### [Requirement]
Narrow the data below down to the lines containing "atoms".

### [Extracted data]
Relaxed structures: Fm-3m GeTe(100) on F-43m AlAs(110)

4 cells of GeTe(100) on 3 of AlAs(110), with [001] along [001]; the film is strained by +1.1% and −4.7% in the plane and +0.1% along its normal. The learned potential PET-MAD placed the film on the substrate, for up to three pairs of terminations. DFT then relaxed up to 6 Å on each side of the interface, with the rest of the substrate held and the rest of the film rigid, and the same atoms of each slab alone.

The strained slab of Fm-3m GeTe(100) alone (32 Ge and 32 Te atoms), relaxed in r2SCAN+rVV10:
64
Lattice="0 5.6672 0 -12.0219 0 0 0 0 34.56" pbc="T T F"
Te -9.677 0.817 6.843
Te -3.666 0.813 6.842
Te -6.671 3.649 6.842
Te -0.66 3.648 6.842
Ge -6.938 0.812 7.06
Ge -0.927 0.817 7.061
Ge -9.943 3.65 7.06
Ge -3.932 3.645 7.06
Ge -9.891 0.815 9.702
Ge -3.88 0.809 9.702
Ge -6.885 3.644 9.702
Ge -0.874 3.648 9.702
Te -6.691 0.811 9.822
Te -0.68 0.814 9.822
Te -9.697 3.648 9.821
Te -3.686 3.643 9.822
Te -9.773 0.81 12.82
Ge -6.768 0.81 12.82
Te -3.762 0.81 12.82
Ge -0.757 0.81 12.82
Ge -9.773 3.644 12.82
Te -6.768 3.644 12.82
Ge -3.762 3.644 12.82
Te -0.757 3.644 12.82
Ge -9.773 0.81 15.795
Te -6.768 0.81 15.795
Ge -3.762 0.81 15.795
Te -0.757 0.81 15.795
Te -9.773 3.644 15.795
Ge -6.768 3.644 15.795
Te -3.762 3.644 15.795
Ge -0.757 3.644 15.795
Te -9.773 0.81 18.771
Ge -6.768 0.81 18.771
Te -3.762 0.81 18.771
Ge -0.757 0.81 18.771
Ge -9.773 3.644 18.771
Te -6.768 3.644 18.771
Ge -3.762 3.644 18.771
Te -0.757 3.644 18.771
Ge -9.773 0.81 21.747
Te -6.768 0.81 21.747
Ge -3.762 0.81 21.747
Te -0.757 0.81 21.747
Te -9.773 3.644 21.747
Ge -6.768 3.644 21.747
Te -3.762 3.644 21.747
Ge -0.757 3.644 21.747
Te -9.676 0.818 24.732
Te -3.665 0.818 24.732
Te -6.671 3.652 24.732
Te -0.66 3.652 24.732
Ge -6.856 0.809 24.847
Ge -0.845 0.809 24.847
Ge -9.861 3.643 24.847
Ge -3.85 3.643 24.847
Ge -9.928 0.799 27.506
Ge -3.917 0.799 27.506
Ge -6.922 3.633 27.506
Ge -0.911 3.633 27.506
Te -6.631 0.814 27.733
Te -0.62 0.814 27.733
Te -9.637 3.648 27.733
Te -3.626 3.648 27.733

Relaxed structures from a DFT study of a free-standing 1.36 nm thick (110) film of WSi2 (I4/mmm); 6 atomic layers

They can include metastable forms, forms that only their symmetry keeps from distorting, and reference structures, such as a clean host or a free molecule. Many lattices were held, and may come from another functional.

A film (12 Si and 6 W atoms), relaxed in r2SCAN:
18
Lattice="4.5148 0 0 2.227 3.9273 0 0 0 26.4" pbc="T T F"
Si 1.089 0.634 7.488
Si 5.653 3.293 7.488
W 3.371 1.964 7.635
W 0 0 9.822
Si 2.256 1.314 9.77
Si 4.486 2.613 9.77
Si 1.122 0.653 12.061
W 3.371 1.964 12.074
Si 5.62 3.274 12.061
W 0 0 14.326
Si 2.249 1.31 14.339
Si 4.492 2.617 14.339
Si 1.115 0.649 16.63
W 3.371 1.964 16.578
Si 5.627 3.278 16.63
W 0 0 18.765
Si 2.282 1.329 18.912
Si 4.46 2.598 18.912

### [Reply to the exercise]
4 cells of GeTe(100) on 3 of AlAs(110), with [001] along [001]; the film is strained by +1.1% and −4.7% in the plane and +0.1% along its normal. The learned potential PET-MAD placed the film on the substrate, for up to three pairs of terminations. DFT then relaxed up to 6 Å on each side of the interface, with the rest of the substrate held and the rest of the film rigid, and the same atoms of each slab alone.
The strained slab of Fm-3m GeTe(100) alone (32 Ge and 32 Te atoms), relaxed in r2SCAN+rVV10:
A film (12 Si and 6 W atoms), relaxed in r2SCAN:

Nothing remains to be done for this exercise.